* [DIRECTIONS] Copy the lines exactly. Begin at the first line of the data and stop after the line with "1.698 GPa |".

-*-

| formula | symmetry | system | theory | remark | result |
|---|---|---|---|---|---|
| Ba2YNbO6 | Fm-3m | +0.75% biaxial strain in the (001) plane | r2SCAN | - | energy relative to the unstrained cell 1.495 meV/atom; mean in-plane stress, positive in tension 2.376 GPa |
| monoclinic Ni4SiGe3 | Pm, no. 6 | +1% [010] uniaxial strain | PBEsol | doubtful | energy relative to the unstrained cell 0.209 meV/atom |
| CeNi4Si | Cmmm | +0.75% biaxial strain in the (001) plane | PBE | - | energy relative to the unstrained cell 1.234 meV/atom; mean in-plane stress, positive in tension 1.698 GPa |
| AgCuAl6 | P4/mmm | -0.8% biaxial strain in the (001) plane | EAM (force field) | - | energy relative to the unstrained cell 0.794 meV/atom; mean in-plane stress, positive in tension -0.985 GPa |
When the Ti-Mo-Al compound TiMoAl in P63/mmc is calculated with DFT (r2SCAN), the resistivity times mean free path, ρλ (along c) is 17.18 10⁻¹⁶ Ω m².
Compound & System & Method & Remark & Result \\
\hline
bare TiN(100) surface & reaction RuO4 → RuO3* + O* at a full inhibitor layer of butylamine (bound by BuNH2 → C4H10N* + ½ H2; 5.6 per nm²), 1.78 nm² slab cell, gas phase at 10 Pa & transition-state theory on optB88-vdW//r²SCAN+rVV10 & not checked against measurements; an unconfirmed saddle; other bonds change too; the inhibitors move aside, over an unknown barrier; with estimated vibrations & log10 of net reaction events per site per second at 150 °C, disregarding competing reactions 4.3; log10 of net reaction events per site per second at 250 °C, disregarding competing reactions 4.3; log10 of net reaction events per site per second at 350 °C, disregarding competing reactions 4.2 \\
a-Si$_3$N$_4$ surface bearing 4.3 NH$_2$ groups and 4.3 NH groups per nm² & reaction Mo(CO)6 → Mo(CO)5* + CO at a full inhibitor layer of acetylacetone (enol) (bound by Hacac + NH2* → C5H7O2* + NH3; 3.4 per nm²), less one molecule per cell,, 1.16 nm² slab cell, gas phase at 10 Pa & transition-state theory on r²SCAN+rVV10 & not checked against measurements; from a constrained structure, not a true saddle; its edge-sharing tetrahedra may be unusually reactive; one patch of a glass that a learned potential made; the slab has a lower form; with estimated vibrations & log10 of net reaction events per site per second at 150 °C, disregarding competing reactions -16.8; log10 of net reaction events per site per second at 250 °C, disregarding competing reactions -13.7; log10 of net reaction events per site per second at 350 °C, disregarding competing reactions -11.5 \\
amorphous TiO$_2$ with 4.1 OH/nm² & reaction O-H* + Hf(NMe2)4 → O-Hf(NMe2)3* + HNMe2 (Hf(NMe2)4 = tetrakis(dimethylamido)hafnium) at a full inhibitor layer of butanethiol (bound by BuSH + OH* → C4H9S* + H2O; 2.7 per nm²), less one molecule per cell,, 1.46 nm² slab cell, gas phase at 10 Pa & transition-state theory on HSE06-D3(BJ)//r²SCAN+rVV10 & not checked against measurements; from a constrained structure, not a true saddle; one patch of a glass that a learned potential made; the true top may be higher; with estimated vibrations & log10 of net reaction events per site per second at 150 °C, disregarding competing reactions 4.1; log10 of net reaction events per site per second at 250 °C, disregarding competing reactions 4.1; log10 of net reaction events per site per second at 350 °C, disregarding competing reactions 4.0 \\
clean W(110) & reaction Hf(NMe2)4 → C8H23HfN4* + H* (by C-H scission; Hf(NMe2)4 = tetrakis(dimethylamido)hafnium) at a full inhibitor layer of p-toluidine (bound by toluidine → C7H8N* + ½ H2; 2.0 per nm²), 1.48 nm² slab cell, gas phase at 10 Pa & transition-state theory on optB88-vdW//r²SCAN+rVV10 & not checked against measurements; an unconfirmed saddle; assumes that the H is carried off; the inhibitors move aside, over an unknown barrier; with estimated vibrations & log10 of net reaction events per site per second at 150 °C, disregarding competing reactions -13.8; log10 of net reaction events per site per second at 250 °C, disregarding competing reactions -12.5; log10 of net reaction events per site per second at 350 °C, disregarding competing reactions -11.6 \\
methylated amorphous SiO2 (a model of SiOCH), with 2.8 Si-CH3 and 1.4 OH per nm² & reaction O-H* + CoCp2 → O-Co(C5H5)* + CpH (CoCp2 = bis(cyclopentadienyl)cobalt) at a full inhibitor layer of acetic acid (bound by AcOH + OH* → C2H3O2* + H2O; 0.7 per nm²), 1.45 nm² cell, gas at 10 Pa & transition-state theory on optB88-vdW//r²SCAN+rVV10 & not checked against measurements; from a constrained structure, not a true saddle; one patch of a glass that a learned potential made; the slab may have a lower form; the true top may be higher; with estimated vibrations & log10 of net reaction events per site per second at 150 °C, disregarding competing reactions -10.8; log10 of net reaction events per site per second at 250 °C, disregarding competing reactions -8.7; log10 of net reaction events per site per second at 350 °C, disregarding competing reactions -7.3 \\
AlN(0001), with NH2 on three in four of the top Al atoms and NH3 on the rest & reaction N-H* + Hf(MeCp)2Me2 → N-Hf(MeCp)Me2* + MeCpH (Hf(MeCp)2Me2 = dimethylbis(methylcyclopentadienyl)hafnium), 1.00 nm² cell, gas at 10 Pa & transition-state theory on optB88-vdW//r²SCAN+rVV10 & r2SCAN+rVV10 missed its lab check on sticking probabilities; a higher saddle may lie on the way; a lower path may exist; crowded by its periodic images; the polar slab has an unscreened field; with estimated vibrations & log10 of net reaction events per site per second at 150 °C, disregarding competing reactions -21.0; log10 of net reaction events per site per second at 250 °C, disregarding competing reactions -17.4; log10 of net reaction events per site per second at 350 °C, disregarding competing reactions -15.0; log10 of net reaction events per site per second at 450 °C, disregarding competing reactions -13.1 \\
Cu2O(100) with 5.6 bridging OH per nm² (a model of copper's native oxide) & reaction Hf(NMe2)4 → Hf(NMe2)3* + NMe2* (Hf(NMe2)4 = tetrakis(dimethylamido)hafnium) at a full inhibitor layer of ethanol (bound by EtOH + OH* → C2H5O* + H2O; 5.6 per nm²), less one molecule per cell,, 1.43 nm² cell, gas at 10 Pa & transition-state theory on rev-vdW-DF2//r²SCAN+rVV10 & not checked against measurements; an unconfirmed saddle; other bonds change too; the product can fall back, so it assumes a further step that takes 1 s; with estimated vibrations & log10 of net reaction events per site per second at 150 °C, disregarding competing reactions -29.8; log10 of net reaction events per site per second at 250 °C, disregarding competing reactions -27.8; log10 of net reaction events per site per second at 350 °C, disregarding competing reactions -26.5 \\
hydroxylated ZrO$_2$(-111) in the monoclinic phase, with 4.5 bridging OH/nm² & reaction O-[C5H13O2Si]* + Ru(EtCp)2 → O-Ru(EtCp)* + [C5H13O2Si]EtCp* (Ru(EtCp)2 = bis(ethylcyclopentadienyl)ruthenium) at a full inhibitor layer of trimethoxy(propyl)silane (bound by Si(nPr)(OMe)3 + H* → SiC5H13O2* + CH4O; 2.3 per nm²), less one molecule per cell,, 1.33 nm² slab cell, gas phase at 10 Pa & transition-state theory on ωB97M-V//r²SCAN+rVV10 & not checked against measurements; the product can fall back, so it assumes a further step that takes 1 s; with estimated vibrations & log10 of net reaction events per site per second at 150 °C, disregarding competing reactions -49.3; log10 of net reaction events per site per second at 250 °C, disregarding competing reactions -41.8; log10 of net reaction events per site per second at 350 °C, disregarding competing reactions -37.5 \\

-*-

* [WRITTEN REPLY]
| formula | symmetry | system | theory | remark | result |
|---|---|---|---|---|---|
| Ba2YNbO6 | Fm-3m | +0.75% biaxial strain in the (001) plane | r2SCAN | - | energy relative to the unstrained cell 1.495 meV/atom; mean in-plane stress, positive in tension 2.376 GPa |
| monoclinic Ni4SiGe3 | Pm, no. 6 | +1% [010] uniaxial strain | PBEsol | doubtful | energy relative to the unstrained cell 0.209 meV/atom |
| CeNi4Si | Cmmm | +0.75% biaxial strain in the (001) plane | PBE | - | energy relative to the unstrained cell 1.234 meV/atom; mean in-plane stress, positive in tension 1.698 GPa |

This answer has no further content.